Required work: A complete response lists each line of the data below that includes the word "monoclinic".

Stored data
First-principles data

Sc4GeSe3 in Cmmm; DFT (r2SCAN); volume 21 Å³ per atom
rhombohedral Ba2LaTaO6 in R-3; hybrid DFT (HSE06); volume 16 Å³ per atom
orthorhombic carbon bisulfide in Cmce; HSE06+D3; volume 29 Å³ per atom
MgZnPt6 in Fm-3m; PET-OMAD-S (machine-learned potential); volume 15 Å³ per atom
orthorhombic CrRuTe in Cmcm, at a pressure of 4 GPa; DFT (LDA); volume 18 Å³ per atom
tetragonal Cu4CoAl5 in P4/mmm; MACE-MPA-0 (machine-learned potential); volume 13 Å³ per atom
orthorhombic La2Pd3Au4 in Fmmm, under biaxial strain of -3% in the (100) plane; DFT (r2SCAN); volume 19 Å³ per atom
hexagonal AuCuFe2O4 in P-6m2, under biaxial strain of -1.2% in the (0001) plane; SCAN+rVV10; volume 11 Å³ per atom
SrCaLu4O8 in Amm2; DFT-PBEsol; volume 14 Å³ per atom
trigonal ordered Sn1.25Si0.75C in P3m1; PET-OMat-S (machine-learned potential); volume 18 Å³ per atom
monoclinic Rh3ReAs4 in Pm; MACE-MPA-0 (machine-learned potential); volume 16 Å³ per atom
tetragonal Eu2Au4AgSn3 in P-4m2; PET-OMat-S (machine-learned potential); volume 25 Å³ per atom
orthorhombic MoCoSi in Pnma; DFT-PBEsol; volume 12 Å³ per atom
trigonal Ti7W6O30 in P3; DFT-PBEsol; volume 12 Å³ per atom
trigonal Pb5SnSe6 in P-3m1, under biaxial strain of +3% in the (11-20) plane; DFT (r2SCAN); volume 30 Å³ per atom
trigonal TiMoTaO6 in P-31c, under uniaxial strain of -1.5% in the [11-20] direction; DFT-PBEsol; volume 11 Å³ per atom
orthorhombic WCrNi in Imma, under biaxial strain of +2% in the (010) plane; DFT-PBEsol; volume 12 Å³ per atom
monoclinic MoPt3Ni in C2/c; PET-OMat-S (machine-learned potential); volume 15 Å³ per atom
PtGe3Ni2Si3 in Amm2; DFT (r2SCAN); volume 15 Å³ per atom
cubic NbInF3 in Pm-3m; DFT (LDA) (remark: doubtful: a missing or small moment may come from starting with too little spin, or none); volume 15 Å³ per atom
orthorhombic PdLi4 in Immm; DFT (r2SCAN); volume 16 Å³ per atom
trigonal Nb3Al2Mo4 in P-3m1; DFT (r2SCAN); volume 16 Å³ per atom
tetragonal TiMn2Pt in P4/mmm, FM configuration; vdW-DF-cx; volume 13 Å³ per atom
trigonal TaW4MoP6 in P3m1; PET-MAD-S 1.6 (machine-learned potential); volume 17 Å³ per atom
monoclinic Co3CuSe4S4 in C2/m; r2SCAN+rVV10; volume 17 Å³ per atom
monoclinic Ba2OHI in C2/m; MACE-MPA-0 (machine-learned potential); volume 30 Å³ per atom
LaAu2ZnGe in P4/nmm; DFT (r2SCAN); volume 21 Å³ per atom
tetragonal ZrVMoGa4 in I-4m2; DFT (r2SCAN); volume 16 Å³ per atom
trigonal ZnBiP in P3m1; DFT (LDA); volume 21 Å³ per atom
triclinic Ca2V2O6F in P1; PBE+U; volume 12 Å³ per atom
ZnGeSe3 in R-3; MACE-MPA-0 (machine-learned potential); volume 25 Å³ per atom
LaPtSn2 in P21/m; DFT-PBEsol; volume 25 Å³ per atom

Answer section:
monoclinic Rh3ReAs4 in Pm; MACE-MPA-0 (machine-learned potential); volume 16 Å³ per atom
monoclinic MoPt3Ni in C2/c; PET-OMat-S (machine-learned potential); volume 15 Å³ per atom
monoclinic Co3CuSe4S4 in C2/m; r2SCAN+rVV10; volume 17 Å³ per atom
monoclinic Ba2OHI in C2/m; MACE-MPA-0 (machine-learned potential); volume 30 Å³ per atom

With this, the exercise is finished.